What to work on: Output exactly the first line of the listing and each line after it, through the line that contains "A: The refractive index at long wavelengths is 2.79, the"; add nothing else.

Data excerpts:
DFT results

Q: What does r2SCAN+rVV10 shifted to the HSE06 gap give for orthorhombic Ag₂GeTe₂Se (space group #36)?
A: The refractive index at long wavelengths is 3.43, the electronic permittivity is 11.8, the refractive index at 589 nm is 3.21, the birefringence at long wavelengths is 0.242, the birefringence at 589 nm is 0.674 and the onset of direct absorption at 1 per μm is 0.79 eV.

Q: What does r2SCAN+rVV10 shifted to the HSE06 gap give for rhombohedral thallium neodymium bismuth sulfide Tl₄Nd₃BiS₈ (space group #166)?
A: The refractive index at long wavelengths is 2.79, the electronic permittivity is 7.76, the refractive index at 589 nm is 3.10, the birefringence at long wavelengths is 0.020, the birefringence at 589 nm is 0.021 and the onset of direct absorption at 1 per μm is 2.54 eV.

Q: What does r2SCAN shifted to the HSE06 gap give for CsLu2CuS4 (space group Cmcm)?
A: The refractive index at long wavelengths is 2.39, the electronic permittivity is 5.71, the refractive index at 589 nm is 2.54, the birefringence at long wavelengths is 0.108, the birefringence at 589 nm is 0.141 and the onset of direct absorption at 1 per μm is 2.47 eV.

Q: What does r2SCAN shifted to the HSE06 gap give for monoclinic calcium bismuth oxide CaBiO₃ (space group #14)?
A: The refractive index at long wavelengths is 2.40, the electronic permittivity is 5.74, the refractive index at 589 nm is 3.03, the birefringence at long wavelengths is 0.105, the birefringence at 589 nm is 0.264 and the onset of direct absorption at 1 per μm is 2.26 eV.

Q: What does r2SCAN shifted to the HSE06 gap give for monoclinic calcium silver tin fluoride CaAg₂SnF₈ (space group #10)?
A: The refractive index at long wavelengths is 1.56, the electronic permittivity is 2.44, the refractive index at 589 nm is 1.58, the birefringence at long wavelengths is 0.020, the birefringence at 589 nm is 0.020 and the Abbe number is 47.

Q: What does r2SCAN shifted to the HSE06 gap give for orthorhombic BaB₂S₃O₁₃ (space group #62)?
A: The refractive index at long wavelengths is 1.60, the electronic permittivity is 2.55, the refractive index at 589 nm is 1.61, the birefringence at long wavelengths is 0.006, the birefringence at 589 nm is 0.006 and the Abbe number is 88.

Q: What does r2SCAN shifted to the HSE06 gap give for tetragonal NaPuWO₄(SeO₄) (space group #82)?
A: The refractive index at long wavelengths is 1.89, the electronic permittivity is 3.57, the refractive index at 589 nm is 1.92, the birefringence at long wavelengths is 0.008, the birefringence at 589 nm is 0.014 and the Abbe number is 31.

Q: What does r2SCAN shifted to the HSE06 gap give for monoclinic K₂Ru(NO)(NO₂)₂Cl₃ (space group #11)?
A: The refractive index at long wavelengths is 1.89, the electronic permittivity is 3.56, the refractive index at 589 nm is 1.97, the birefringence at long wavelengths is 0.370, the birefringence at 589 nm is 0.439 and the Abbe number is 14.

Q: What does r2SCAN+rVV10 shifted to the HSE06 gap give for orthorhombic barium indium chromium telluride Ba₂InCrTe₅ (space group #36)?
A: The refractive index at long wavelengths is 3.05, the electronic permittivity is 9.33, the refractive index at 589 nm is 3.05, the birefringence at long wavelengths is 0.278, the birefringence at 589 nm is 0.156 and the onset of direct absorption at 1 per μm is 1.07 eV.

Q: What does r2SCAN+rVV10 shifted to the HSE06 gap give for triclinic C₈H₁₁ClN₄S (space group #2)?
A: The refractive index at long wavelengths is 1.83, the electronic permittivity is 3.35, the refractive index at 589 nm is 1.90, the birefringence at long wavelengths is 0.476, the birefringence at 589 nm is 0.571 and the Abbe number is 16.

Task: estimate the r2SCAN+rVV10 shifted to the HSE06 gap result for monoclinic rubidium magnesium protactinium selenide Rb₃Mg₂PaSe₆ (space group #12).
Answer: refractive index at long wavelengths 2.24, electronic permittivity 5.02, refractive index at 589 nm 2.38, birefringence at long wavelengths 0.097, birefringence at 589 nm 0.145 and Abbe number 11

Task: estimate the r2SCAN shifted to the HSE06 gap result for monoclinic zinc aluminum oxide ZnAl₄O₇ (space group #15).
Answer: refractive index at long wavelengths 1.64, electronic permittivity 2.68, refractive index at 589 nm 1.65, birefringence at long wavelengths 0.024, birefringence at 589 nm 0.025 and Abbe number 65

Task: estimate the r2SCAN+U+rVV10 shifted to the HSE06 gap result for Mg2CoBr6 (space group P-31m).
Answer: refractive index at long wavelengths 1.88, electronic permittivity 3.54, refractive index at 589 nm 1.92, birefringence at long wavelengths 0.034, birefringence at 589 nm 0.037 and Abbe number 32

Q: What does r2SCAN+rVV10 shifted to the HSE06 gap give for monoclinic C₁₃H₁₁N₃O₇ (space group #4)?
A: The refractive index at long wavelengths is 1.80, the electronic permittivity is 3.24, the refractive index at 589 nm is 1.86, the birefringence at long wavelengths is 0.310, the birefringence at 589 nm is 0.349 and the onset of direct absorption at 1 per μm is 2.98 eV.

Task: estimate the r2SCAN+U shifted to the HSE06 gap result for triclinic bismuth manganese iron oxide Bi₄MnFe₃O₁₂ (space group #1).
Answer: refractive index at long wavelengths 2.42, electronic permittivity 5.87, refractive index at 589 nm 2.54, birefringence at long wavelengths 0.097, birefringence at 589 nm 0.117 and onset of direct absorption at 1 per μm 2.82 eV

Task: estimate the r2SCAN shifted to the HSE06 gap result for monoclinic CaPu(PO₄)₂ (space group #12).
Answer: refractive index at long wavelengths 1.77, electronic permittivity 3.13, refractive index at 589 nm 1.81, birefringence at long wavelengths 0.058, birefringence at 589 nm 0.058 and Abbe number 25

Response area:
DFT results

Q: What does r2SCAN+rVV10 shifted to the HSE06 gap give for orthorhombic Ag₂GeTe₂Se (space group #36)?
A: The refractive index at long wavelengths is 3.43, the electronic permittivity is 11.8, the refractive index at 589 nm is 3.21, the birefringence at long wavelengths is 0.242, the birefringence at 589 nm is 0.674 and the onset of direct absorption at 1 per μm is 0.79 eV.

Q: What does r2SCAN+rVV10 shifted to the HSE06 gap give for rhombohedral thallium neodymium bismuth sulfide Tl₄Nd₃BiS₈ (space group #166)?
A: The refractive index at long wavelengths is 2.79, the electronic permittivity is 7.76, the refractive index at 589 nm is 3.10, the birefringence at long wavelengths is 0.020, the birefringence at 589 nm is 0.021 and the onset of direct absorption at 1 per μm is 2.54 eV.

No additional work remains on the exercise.